Your objective » Looking through the data, please report how many lines contain the string "vertical", giving nothing but the number.

Task data »
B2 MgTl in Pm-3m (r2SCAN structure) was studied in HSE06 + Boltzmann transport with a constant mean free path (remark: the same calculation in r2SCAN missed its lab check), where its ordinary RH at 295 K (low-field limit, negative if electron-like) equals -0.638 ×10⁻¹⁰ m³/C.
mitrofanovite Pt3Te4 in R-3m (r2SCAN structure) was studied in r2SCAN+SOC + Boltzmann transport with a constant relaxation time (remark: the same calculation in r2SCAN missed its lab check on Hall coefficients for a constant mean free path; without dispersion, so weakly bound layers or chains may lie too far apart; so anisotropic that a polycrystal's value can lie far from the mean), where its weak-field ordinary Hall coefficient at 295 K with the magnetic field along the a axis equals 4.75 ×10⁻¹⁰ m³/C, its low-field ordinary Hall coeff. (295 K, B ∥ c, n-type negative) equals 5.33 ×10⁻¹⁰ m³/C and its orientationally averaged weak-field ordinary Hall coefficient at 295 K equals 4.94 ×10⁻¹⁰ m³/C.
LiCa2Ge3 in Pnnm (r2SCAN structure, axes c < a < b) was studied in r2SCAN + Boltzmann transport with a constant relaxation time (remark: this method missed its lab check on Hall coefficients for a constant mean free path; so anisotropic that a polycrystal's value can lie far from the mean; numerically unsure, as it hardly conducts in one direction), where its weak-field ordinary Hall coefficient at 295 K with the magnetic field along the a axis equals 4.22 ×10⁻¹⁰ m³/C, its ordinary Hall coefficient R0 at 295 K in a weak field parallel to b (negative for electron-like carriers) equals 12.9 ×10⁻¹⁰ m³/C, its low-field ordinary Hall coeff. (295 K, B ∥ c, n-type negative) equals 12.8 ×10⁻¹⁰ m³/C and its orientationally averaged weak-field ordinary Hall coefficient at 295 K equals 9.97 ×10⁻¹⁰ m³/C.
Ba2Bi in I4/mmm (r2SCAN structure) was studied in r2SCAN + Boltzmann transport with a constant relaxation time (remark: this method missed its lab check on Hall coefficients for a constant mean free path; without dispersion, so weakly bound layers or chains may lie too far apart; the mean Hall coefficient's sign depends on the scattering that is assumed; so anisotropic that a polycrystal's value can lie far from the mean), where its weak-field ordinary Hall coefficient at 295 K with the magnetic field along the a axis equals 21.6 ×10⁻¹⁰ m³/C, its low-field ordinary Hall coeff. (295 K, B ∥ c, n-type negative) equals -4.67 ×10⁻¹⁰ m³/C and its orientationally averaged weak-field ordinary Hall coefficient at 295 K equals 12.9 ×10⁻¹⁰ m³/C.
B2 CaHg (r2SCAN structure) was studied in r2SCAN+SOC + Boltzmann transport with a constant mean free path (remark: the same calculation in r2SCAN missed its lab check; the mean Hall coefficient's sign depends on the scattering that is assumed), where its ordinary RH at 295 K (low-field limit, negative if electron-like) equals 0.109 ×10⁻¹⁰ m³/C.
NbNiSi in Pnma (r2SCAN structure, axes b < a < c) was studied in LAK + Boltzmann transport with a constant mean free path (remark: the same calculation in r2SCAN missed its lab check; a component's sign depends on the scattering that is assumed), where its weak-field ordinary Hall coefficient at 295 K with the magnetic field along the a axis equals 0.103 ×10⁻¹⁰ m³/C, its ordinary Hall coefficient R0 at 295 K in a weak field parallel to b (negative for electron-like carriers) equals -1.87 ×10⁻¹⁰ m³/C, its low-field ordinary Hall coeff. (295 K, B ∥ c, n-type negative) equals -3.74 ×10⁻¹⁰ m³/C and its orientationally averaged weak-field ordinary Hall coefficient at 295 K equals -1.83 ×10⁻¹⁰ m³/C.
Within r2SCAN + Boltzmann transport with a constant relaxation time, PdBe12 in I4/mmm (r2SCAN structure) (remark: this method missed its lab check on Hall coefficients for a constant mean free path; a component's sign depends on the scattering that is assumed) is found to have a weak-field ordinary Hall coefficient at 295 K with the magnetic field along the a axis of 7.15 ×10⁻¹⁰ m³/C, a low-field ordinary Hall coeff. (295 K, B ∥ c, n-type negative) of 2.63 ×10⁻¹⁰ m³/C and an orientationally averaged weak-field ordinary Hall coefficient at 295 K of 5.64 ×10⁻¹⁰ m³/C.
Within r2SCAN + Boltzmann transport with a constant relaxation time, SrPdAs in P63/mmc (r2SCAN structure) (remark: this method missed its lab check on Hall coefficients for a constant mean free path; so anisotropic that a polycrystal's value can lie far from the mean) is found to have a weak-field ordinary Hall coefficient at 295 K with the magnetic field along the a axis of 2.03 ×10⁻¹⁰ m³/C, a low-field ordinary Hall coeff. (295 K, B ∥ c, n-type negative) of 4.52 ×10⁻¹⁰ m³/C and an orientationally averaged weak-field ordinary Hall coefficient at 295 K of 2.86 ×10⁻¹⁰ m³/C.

---

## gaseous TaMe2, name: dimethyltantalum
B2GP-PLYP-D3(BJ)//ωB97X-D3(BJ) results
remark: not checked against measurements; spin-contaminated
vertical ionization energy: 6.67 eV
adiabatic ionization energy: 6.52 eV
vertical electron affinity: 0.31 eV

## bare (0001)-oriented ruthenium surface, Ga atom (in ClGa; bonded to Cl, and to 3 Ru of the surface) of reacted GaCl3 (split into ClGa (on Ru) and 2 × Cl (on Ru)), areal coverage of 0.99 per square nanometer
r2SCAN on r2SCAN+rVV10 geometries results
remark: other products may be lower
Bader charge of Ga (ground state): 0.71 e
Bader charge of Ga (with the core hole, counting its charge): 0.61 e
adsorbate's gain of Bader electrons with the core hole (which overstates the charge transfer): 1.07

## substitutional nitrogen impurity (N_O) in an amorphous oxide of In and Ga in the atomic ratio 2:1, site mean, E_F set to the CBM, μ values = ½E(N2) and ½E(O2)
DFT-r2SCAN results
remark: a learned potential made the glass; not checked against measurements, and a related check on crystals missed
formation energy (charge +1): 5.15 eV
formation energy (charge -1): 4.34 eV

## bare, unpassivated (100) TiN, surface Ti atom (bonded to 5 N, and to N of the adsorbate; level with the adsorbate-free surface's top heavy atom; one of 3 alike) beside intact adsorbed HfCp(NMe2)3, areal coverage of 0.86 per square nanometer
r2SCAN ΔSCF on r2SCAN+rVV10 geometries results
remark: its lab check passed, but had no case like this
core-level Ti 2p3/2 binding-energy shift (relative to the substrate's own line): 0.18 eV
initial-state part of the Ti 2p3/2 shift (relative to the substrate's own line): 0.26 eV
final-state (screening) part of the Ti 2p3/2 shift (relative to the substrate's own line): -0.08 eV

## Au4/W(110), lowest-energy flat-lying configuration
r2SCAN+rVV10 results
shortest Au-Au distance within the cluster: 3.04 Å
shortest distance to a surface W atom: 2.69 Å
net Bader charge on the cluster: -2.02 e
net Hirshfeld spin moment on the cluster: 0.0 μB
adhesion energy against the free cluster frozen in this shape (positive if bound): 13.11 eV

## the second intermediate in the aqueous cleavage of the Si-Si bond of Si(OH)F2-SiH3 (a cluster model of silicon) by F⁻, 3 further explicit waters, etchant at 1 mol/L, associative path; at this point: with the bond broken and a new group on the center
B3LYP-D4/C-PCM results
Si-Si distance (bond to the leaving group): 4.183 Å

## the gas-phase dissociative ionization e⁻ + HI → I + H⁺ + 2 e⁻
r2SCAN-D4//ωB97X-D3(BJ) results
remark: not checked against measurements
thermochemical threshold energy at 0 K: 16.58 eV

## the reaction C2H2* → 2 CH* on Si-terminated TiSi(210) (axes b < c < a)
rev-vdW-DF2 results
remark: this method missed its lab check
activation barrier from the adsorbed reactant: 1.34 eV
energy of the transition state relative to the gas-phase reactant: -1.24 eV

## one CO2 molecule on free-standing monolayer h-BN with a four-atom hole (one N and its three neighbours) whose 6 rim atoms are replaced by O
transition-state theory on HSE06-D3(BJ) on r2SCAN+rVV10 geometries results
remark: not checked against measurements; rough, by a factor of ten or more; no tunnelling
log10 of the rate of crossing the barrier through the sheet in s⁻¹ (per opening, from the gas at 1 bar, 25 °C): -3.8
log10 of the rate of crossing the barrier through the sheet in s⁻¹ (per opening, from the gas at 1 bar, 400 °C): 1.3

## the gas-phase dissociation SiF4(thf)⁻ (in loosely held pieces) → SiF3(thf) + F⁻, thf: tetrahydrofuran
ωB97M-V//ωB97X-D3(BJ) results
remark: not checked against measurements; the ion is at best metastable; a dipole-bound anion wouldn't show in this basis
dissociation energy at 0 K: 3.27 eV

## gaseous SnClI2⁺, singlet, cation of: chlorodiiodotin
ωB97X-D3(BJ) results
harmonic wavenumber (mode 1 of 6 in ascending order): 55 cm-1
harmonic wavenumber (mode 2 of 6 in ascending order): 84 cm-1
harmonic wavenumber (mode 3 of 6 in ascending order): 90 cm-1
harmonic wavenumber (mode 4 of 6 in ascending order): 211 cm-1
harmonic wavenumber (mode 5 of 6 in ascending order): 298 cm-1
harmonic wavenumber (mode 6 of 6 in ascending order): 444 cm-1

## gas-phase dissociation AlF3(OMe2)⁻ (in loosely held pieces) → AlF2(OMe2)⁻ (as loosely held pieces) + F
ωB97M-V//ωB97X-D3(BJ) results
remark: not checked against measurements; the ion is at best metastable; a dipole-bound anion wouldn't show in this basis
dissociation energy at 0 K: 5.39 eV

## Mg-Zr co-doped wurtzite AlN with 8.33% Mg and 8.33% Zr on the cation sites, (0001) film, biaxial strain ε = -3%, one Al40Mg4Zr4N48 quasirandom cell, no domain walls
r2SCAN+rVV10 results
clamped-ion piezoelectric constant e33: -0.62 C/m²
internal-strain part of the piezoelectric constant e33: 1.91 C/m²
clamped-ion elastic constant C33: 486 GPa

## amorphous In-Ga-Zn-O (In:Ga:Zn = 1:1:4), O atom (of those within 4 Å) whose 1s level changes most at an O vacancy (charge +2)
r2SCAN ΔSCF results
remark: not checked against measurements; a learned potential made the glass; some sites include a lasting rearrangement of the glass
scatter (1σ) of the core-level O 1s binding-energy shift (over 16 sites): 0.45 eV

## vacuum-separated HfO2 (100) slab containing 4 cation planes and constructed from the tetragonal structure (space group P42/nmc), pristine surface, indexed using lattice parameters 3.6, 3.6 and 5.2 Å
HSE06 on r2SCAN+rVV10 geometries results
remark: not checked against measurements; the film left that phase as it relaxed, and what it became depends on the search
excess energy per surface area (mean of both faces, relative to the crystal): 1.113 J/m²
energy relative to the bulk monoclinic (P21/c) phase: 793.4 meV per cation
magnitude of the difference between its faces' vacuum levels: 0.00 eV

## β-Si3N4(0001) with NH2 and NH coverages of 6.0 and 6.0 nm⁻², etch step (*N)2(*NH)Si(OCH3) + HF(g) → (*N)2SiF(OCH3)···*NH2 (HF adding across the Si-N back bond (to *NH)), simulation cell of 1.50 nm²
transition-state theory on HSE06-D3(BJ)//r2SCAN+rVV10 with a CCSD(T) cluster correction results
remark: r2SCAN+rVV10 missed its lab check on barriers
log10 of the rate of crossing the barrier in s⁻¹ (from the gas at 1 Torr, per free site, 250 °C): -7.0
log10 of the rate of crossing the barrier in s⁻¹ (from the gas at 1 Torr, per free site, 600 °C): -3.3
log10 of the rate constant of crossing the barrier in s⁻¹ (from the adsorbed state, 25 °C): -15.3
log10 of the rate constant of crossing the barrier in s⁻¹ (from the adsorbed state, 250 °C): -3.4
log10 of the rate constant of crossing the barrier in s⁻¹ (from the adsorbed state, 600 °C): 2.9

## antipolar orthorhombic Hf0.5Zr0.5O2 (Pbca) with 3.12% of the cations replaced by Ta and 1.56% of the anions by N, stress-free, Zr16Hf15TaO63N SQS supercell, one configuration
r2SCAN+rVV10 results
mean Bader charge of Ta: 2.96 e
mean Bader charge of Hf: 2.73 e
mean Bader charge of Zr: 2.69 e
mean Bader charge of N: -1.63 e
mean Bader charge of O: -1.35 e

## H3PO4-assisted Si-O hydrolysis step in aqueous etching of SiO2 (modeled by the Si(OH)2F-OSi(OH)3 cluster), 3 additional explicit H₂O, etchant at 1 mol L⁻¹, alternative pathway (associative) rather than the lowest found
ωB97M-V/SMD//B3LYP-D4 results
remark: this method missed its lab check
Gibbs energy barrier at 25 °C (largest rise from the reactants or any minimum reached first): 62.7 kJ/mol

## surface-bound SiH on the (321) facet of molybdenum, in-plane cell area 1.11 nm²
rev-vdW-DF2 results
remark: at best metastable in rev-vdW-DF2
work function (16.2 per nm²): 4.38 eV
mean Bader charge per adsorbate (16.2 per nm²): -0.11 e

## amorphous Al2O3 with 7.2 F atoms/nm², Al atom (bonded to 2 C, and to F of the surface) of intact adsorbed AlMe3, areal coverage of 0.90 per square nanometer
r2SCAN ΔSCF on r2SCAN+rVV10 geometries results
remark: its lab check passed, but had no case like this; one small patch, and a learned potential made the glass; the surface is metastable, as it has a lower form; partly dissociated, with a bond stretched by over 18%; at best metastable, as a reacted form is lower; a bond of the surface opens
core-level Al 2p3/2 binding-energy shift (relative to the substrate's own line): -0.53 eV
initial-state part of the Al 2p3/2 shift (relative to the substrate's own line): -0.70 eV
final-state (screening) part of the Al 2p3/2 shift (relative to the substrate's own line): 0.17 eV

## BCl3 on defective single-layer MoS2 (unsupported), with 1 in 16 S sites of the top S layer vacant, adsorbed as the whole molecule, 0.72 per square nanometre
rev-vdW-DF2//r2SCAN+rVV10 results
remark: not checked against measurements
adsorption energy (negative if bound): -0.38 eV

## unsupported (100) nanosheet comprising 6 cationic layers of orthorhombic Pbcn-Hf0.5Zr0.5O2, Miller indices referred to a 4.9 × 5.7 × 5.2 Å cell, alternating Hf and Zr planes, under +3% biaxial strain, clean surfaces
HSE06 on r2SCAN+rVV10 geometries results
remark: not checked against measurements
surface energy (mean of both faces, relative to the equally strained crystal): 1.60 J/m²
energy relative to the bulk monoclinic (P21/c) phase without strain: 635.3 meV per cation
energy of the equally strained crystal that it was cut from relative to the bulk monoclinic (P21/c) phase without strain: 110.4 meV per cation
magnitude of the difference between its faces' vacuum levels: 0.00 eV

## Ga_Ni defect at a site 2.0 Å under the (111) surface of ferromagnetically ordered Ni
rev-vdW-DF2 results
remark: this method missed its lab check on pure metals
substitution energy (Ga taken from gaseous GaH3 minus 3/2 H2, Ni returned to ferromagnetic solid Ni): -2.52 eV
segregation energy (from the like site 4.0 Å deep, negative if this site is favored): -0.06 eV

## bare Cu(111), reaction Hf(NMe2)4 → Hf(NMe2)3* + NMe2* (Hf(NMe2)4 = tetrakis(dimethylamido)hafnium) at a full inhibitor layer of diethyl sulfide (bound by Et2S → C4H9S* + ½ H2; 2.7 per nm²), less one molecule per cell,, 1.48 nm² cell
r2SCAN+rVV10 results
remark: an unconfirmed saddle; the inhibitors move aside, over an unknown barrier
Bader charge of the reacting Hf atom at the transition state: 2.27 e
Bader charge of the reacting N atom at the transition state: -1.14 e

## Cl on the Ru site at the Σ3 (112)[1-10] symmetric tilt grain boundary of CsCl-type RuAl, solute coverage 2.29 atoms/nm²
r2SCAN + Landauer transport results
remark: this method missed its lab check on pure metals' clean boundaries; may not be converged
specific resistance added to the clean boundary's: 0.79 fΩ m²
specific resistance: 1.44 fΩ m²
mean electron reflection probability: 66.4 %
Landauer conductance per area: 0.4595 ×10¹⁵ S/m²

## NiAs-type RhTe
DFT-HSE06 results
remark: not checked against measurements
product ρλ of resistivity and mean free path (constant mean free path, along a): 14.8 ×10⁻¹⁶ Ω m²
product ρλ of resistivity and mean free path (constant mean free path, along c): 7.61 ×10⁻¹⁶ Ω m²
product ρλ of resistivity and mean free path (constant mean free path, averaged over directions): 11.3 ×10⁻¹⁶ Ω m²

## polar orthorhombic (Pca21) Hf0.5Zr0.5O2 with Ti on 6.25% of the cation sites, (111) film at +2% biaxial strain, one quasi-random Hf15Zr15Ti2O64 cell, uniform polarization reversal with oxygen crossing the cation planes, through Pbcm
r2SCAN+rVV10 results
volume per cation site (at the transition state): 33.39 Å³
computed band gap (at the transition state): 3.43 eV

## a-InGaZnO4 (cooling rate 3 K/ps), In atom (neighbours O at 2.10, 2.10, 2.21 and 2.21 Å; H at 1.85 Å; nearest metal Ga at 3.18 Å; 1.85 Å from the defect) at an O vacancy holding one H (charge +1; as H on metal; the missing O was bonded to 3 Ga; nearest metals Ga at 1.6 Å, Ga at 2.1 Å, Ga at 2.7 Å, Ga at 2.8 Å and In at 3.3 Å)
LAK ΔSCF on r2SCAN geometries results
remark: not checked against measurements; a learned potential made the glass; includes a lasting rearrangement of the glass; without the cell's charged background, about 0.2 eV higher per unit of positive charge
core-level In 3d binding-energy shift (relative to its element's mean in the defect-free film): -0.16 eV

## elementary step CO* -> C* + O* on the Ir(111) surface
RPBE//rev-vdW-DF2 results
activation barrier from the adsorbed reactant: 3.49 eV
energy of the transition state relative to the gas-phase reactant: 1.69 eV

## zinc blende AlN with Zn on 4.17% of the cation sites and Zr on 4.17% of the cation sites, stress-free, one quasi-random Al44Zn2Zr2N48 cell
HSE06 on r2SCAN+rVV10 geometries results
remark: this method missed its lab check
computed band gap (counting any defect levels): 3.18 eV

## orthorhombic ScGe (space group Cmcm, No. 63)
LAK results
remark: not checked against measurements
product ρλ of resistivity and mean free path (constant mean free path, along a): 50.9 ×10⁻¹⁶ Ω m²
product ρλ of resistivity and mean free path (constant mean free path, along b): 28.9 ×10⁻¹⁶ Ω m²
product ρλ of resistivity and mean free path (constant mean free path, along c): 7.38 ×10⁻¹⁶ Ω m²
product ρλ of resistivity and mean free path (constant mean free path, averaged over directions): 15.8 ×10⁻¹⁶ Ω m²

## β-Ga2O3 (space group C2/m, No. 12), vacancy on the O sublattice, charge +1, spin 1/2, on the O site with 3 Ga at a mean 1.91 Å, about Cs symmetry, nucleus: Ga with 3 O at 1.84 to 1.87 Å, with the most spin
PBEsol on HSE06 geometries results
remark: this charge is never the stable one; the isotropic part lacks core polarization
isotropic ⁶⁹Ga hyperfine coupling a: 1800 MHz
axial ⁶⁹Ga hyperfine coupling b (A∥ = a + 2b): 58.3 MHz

Written answer » 2